■ DESCRIPTION OF THE TASK ■
Extract, unchanged, every line from the top of the material below through the line with "ML-r2SCAN meta-GGA run on a-SiO2/a-HfO2 (Sn", and no more.
┏━━
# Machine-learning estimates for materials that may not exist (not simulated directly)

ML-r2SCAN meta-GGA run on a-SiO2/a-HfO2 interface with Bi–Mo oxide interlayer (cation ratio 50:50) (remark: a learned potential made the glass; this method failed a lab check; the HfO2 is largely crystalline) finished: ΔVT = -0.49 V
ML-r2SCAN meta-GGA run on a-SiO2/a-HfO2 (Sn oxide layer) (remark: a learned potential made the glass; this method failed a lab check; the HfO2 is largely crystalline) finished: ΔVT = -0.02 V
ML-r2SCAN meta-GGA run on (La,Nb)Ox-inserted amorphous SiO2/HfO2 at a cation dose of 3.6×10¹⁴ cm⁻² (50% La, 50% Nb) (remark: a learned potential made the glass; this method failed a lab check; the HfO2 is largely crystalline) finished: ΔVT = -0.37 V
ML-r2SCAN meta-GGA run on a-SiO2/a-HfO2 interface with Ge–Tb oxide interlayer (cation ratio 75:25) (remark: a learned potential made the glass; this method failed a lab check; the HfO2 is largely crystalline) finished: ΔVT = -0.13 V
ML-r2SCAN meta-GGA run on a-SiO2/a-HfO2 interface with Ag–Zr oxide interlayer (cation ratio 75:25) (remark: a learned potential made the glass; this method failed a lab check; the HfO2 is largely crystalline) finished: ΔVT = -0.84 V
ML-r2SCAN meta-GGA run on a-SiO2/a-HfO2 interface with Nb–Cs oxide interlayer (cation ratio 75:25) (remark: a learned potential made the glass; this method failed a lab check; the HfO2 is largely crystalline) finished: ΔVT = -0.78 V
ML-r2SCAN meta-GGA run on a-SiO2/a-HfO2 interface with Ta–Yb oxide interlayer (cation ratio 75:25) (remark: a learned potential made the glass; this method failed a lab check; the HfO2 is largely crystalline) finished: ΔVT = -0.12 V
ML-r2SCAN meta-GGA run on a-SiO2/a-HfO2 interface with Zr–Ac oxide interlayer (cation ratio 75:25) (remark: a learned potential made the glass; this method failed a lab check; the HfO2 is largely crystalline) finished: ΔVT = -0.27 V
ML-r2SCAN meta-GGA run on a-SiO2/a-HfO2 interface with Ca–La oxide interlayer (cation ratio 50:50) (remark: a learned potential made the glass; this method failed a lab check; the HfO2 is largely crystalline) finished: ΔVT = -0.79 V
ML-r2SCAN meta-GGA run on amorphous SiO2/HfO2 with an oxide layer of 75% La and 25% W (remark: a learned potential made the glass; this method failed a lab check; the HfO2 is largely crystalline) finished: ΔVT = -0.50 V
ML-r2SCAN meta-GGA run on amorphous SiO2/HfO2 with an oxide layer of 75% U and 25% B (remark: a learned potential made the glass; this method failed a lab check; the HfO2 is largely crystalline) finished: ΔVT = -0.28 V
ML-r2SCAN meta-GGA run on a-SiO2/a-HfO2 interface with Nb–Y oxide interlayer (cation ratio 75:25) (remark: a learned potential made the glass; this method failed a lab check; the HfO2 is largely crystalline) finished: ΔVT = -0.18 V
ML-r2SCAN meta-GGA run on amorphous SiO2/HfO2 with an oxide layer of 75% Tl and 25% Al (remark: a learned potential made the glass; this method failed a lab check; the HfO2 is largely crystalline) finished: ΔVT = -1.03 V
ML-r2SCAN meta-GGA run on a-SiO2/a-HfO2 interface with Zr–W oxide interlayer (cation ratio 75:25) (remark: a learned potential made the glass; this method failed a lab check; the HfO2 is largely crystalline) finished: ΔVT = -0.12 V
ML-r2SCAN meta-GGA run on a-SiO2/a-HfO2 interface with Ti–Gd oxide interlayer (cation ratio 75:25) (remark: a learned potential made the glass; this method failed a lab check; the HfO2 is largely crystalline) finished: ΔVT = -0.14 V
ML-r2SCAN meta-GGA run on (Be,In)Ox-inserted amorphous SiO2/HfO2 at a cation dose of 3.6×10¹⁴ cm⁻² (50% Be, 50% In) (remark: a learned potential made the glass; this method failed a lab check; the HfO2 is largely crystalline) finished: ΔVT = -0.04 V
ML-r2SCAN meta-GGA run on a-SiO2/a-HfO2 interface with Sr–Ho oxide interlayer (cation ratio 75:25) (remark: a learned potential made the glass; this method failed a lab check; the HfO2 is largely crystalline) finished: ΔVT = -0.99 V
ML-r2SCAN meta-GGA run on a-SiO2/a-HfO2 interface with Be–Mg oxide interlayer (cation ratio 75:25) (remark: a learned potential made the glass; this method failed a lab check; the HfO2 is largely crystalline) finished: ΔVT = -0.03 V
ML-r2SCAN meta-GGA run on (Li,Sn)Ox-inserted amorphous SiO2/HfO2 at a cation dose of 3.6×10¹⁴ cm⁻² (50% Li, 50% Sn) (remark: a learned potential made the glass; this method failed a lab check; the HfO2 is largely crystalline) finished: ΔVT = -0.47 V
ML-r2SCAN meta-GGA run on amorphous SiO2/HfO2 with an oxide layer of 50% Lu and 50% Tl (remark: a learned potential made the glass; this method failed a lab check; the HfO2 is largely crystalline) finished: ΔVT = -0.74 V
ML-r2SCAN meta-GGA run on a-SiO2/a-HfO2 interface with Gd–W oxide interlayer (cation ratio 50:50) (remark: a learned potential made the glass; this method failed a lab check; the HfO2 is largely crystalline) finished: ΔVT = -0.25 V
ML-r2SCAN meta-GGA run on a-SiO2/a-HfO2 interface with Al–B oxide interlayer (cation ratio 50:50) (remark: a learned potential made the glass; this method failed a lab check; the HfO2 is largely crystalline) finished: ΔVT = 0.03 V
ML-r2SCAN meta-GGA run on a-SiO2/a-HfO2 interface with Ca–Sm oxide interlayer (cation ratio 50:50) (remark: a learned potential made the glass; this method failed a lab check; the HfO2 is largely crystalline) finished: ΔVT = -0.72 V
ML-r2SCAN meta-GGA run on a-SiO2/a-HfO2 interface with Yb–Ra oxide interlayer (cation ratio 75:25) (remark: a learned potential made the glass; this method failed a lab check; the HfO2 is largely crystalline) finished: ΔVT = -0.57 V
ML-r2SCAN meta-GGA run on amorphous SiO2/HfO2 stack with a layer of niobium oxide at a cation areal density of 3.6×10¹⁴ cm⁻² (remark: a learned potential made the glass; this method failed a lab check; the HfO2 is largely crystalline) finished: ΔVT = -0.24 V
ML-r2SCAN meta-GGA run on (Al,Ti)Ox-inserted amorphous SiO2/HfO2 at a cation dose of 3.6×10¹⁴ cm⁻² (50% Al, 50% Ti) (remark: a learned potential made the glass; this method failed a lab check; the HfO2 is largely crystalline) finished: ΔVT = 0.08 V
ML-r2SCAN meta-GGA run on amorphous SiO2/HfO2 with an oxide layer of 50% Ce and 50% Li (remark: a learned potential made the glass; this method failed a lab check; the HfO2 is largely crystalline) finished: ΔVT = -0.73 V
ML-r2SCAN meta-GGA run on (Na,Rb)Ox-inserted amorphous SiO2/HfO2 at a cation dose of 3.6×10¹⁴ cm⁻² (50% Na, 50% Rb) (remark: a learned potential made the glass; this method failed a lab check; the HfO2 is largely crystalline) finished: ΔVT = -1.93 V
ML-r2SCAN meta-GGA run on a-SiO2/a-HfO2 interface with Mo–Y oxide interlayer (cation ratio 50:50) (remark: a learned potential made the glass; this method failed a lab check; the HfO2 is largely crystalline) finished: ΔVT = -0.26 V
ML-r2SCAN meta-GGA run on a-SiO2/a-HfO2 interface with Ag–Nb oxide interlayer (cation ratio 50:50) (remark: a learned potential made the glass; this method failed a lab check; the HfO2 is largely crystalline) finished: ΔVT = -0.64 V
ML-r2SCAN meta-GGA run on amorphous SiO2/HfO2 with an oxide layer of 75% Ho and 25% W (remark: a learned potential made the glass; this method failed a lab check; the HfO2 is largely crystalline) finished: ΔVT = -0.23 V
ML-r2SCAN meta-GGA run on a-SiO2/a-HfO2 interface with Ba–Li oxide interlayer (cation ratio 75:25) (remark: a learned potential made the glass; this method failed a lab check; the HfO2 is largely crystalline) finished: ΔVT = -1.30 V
┗━━
■ RESPONSE BELOW ■
# Machine-learning estimates for materials that may not exist (not simulated directly)

ML-r2SCAN meta-GGA run on a-SiO2/a-HfO2 interface with Bi–Mo oxide interlayer (cation ratio 50:50) (remark: a learned potential made the glass; this method failed a lab check; the HfO2 is largely crystalline) finished: ΔVT = -0.49 V
ML-r2SCAN meta-GGA run on a-SiO2/a-HfO2 (Sn oxide layer) (remark: a learned potential made the glass; this method failed a lab check; the HfO2 is largely crystalline) finished: ΔVT = -0.02 V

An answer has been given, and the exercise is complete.